Extract all lines in the data that contain the word "with".
(Data for this task begins)
# Machine-learning estimates for real and hypothetical materials (not first-principles results)

compound & space group & method & ε(0) \\
\hline
MgSnGeO5 & C2/c, no. 15 & ML-r²SCAN & 12 \\
CaMg3Zn9Cr2Se16 & Imm2, no. 44 & ML-r²SCAN and HSE06 & 9 \\
Mg3Al2Se6 & R3, no. 146 & ML-r²SCAN & 7 \\
gallium iron oxide & C2/m, no. 12 & ML-r²SCAN & 13 \\
SrGdCuTe3 & Cmcm, no. 63 & ML-r²SCAN+rVV10 and PBEsol & 18 \\
FrRb2H3 & P-3m1, no. 164 & ML-r²SCAN & 9 \\
rubidium cadmium trichloride & Pmc2_1, no. 26 & ML-r²SCAN and r²SCAN+rVV10 & 7 \\
Zn2VO4 & Imma & ML-r²SCAN and r²SCAN+rVV10 & 23 \\
FrKRbMn2F7 & P1 & ML-r²SCAN+U and HSE06 & 10 \\
Ra(N3)F & P6_3/mmc, no. 194 & ML-HSE06 & 9 \\
Ca2MnO2(BO3) & Pbam & ML-r²SCAN+U and HSE06 & 12 \\
Ba2LaGaTe5 & P-1, no. 2 & ML-r²SCAN and r²SCAN+rVV10 & 14 \\
BaRa3La2Se2O12 & Pc & ML-r²SCAN+U and HSE06 & 25 \\
SrAl4ThN6 & Cm, no. 8 & ML-PBEsol & 17 \\
NaGaS2 & I-42d & ML-r²SCANh & 8 \\
ordered inverse spinel Mg2MnO4 & - & ML-r²SCAN+U, with HSE06's ε∞ & 9 \\
Cs2Ag4I3Cl3 & P2_1, no. 4 & ML-r²SCAN & 8 \\
lithium orthomolybdate & Fd-3m, no. 227 & ML-r²SCAN & 10 \\
magnesium pyrovanadate & C2/c, no. 15 & ML-r²SCAN & 8 \\
MoTiGeO5 & Pnma & ML-r²SCAN+U, with HSE06's ε∞ & 17 \\
KPuO2(VO3) & P6_3/mmc, no. 194 & ML-r²SCAN and HSE06 & 10 \\
ZnSc2F8 & C2/m & ML-r²SCAN & 10 \\
Li2CoGeS4 & Pc, no. 7 & ML-r²SCAN and PBEsol+U & 8 \\
MgFe(SeO4)2 & I-4m2, no. 119 & ML-r²SCAN+U and HSE06 & 11 \\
(Data for this task ends)
*Output:*
ordered inverse spinel Mg2MnO4 & - & ML-r²SCAN+U, with HSE06's ε∞ & 9 \\
MoTiGeO5 & Pnma & ML-r²SCAN+U, with HSE06's ε∞ & 17 \\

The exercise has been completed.